__AIM OF THE EXERCISE__. When you reach the line containing "Ca2LaNbO6, R3, r2SCAN+rVV10, -, hole" in the entries below, begin reproducing lines exactly, and stop once the line containing "Al3As4GaIn2P2, Cm, r²SCAN, -, hole" is done.

Content starts

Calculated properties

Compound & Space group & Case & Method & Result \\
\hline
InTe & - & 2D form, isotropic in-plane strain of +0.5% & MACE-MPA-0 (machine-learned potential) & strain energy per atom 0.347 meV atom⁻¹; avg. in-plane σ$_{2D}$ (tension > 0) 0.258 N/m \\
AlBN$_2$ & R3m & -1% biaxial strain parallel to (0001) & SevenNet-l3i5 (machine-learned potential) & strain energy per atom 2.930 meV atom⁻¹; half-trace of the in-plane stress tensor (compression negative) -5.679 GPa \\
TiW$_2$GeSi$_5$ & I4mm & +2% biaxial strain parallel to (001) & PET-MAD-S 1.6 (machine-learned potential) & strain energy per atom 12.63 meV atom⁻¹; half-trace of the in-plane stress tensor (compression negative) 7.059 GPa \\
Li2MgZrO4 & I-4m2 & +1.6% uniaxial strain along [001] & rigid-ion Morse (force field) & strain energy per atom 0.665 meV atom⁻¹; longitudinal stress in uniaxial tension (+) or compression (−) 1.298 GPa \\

Content ends
Content starts

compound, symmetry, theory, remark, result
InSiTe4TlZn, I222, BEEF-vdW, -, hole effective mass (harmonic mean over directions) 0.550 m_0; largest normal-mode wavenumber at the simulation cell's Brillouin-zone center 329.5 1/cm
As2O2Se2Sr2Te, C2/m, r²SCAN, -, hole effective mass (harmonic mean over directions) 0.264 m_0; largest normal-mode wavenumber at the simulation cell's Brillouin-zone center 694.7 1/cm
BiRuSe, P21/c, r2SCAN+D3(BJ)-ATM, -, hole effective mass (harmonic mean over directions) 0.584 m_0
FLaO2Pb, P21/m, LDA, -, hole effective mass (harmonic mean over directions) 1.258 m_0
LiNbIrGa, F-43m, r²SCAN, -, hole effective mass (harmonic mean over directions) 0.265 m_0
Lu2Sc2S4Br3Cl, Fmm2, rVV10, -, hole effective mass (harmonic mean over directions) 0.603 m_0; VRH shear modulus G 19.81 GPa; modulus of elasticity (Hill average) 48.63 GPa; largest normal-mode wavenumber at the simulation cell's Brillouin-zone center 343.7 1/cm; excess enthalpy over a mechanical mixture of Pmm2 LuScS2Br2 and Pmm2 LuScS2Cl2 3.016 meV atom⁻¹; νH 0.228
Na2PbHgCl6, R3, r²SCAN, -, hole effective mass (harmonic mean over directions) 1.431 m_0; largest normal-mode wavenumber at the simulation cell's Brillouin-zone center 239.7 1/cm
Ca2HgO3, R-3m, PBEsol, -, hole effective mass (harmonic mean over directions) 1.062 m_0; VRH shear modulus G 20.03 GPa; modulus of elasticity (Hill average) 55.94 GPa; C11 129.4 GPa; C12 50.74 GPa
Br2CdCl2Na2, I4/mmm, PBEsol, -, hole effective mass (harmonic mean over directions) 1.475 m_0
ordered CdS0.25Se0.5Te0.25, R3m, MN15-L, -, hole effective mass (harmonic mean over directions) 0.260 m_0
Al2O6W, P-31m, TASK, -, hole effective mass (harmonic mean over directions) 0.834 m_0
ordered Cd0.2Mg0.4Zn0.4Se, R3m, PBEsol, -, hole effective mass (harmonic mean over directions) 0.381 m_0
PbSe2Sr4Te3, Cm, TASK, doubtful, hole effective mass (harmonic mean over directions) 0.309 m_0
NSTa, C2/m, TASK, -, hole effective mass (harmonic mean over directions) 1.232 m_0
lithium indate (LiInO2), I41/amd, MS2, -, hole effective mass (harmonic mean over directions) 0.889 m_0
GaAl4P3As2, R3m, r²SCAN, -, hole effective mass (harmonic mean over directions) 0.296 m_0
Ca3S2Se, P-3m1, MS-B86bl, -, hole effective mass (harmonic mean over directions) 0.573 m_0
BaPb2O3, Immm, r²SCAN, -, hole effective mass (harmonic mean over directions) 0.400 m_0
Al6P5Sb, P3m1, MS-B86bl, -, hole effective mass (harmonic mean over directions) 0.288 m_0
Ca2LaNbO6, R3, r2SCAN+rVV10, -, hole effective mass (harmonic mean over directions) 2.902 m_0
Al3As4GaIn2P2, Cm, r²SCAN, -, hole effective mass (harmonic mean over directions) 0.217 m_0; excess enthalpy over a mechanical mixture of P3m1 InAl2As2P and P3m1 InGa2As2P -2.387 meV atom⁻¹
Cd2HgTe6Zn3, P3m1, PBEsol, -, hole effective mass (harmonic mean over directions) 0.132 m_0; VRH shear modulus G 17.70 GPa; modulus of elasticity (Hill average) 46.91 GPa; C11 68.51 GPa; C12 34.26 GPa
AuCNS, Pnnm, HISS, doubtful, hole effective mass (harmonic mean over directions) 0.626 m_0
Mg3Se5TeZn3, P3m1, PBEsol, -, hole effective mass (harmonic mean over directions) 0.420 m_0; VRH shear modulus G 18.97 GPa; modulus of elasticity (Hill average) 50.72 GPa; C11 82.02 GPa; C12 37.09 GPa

Content ends

__REPLY__.
Ca2LaNbO6, R3, r2SCAN+rVV10, -, hole effective mass (harmonic mean over directions) 2.902 m_0
Al3As4GaIn2P2, Cm, r²SCAN, -, hole effective mass (harmonic mean over directions) 0.217 m_0; excess enthalpy over a mechanical mixture of P3m1 InAl2As2P and P3m1 InGa2As2P -2.387 meV atom⁻¹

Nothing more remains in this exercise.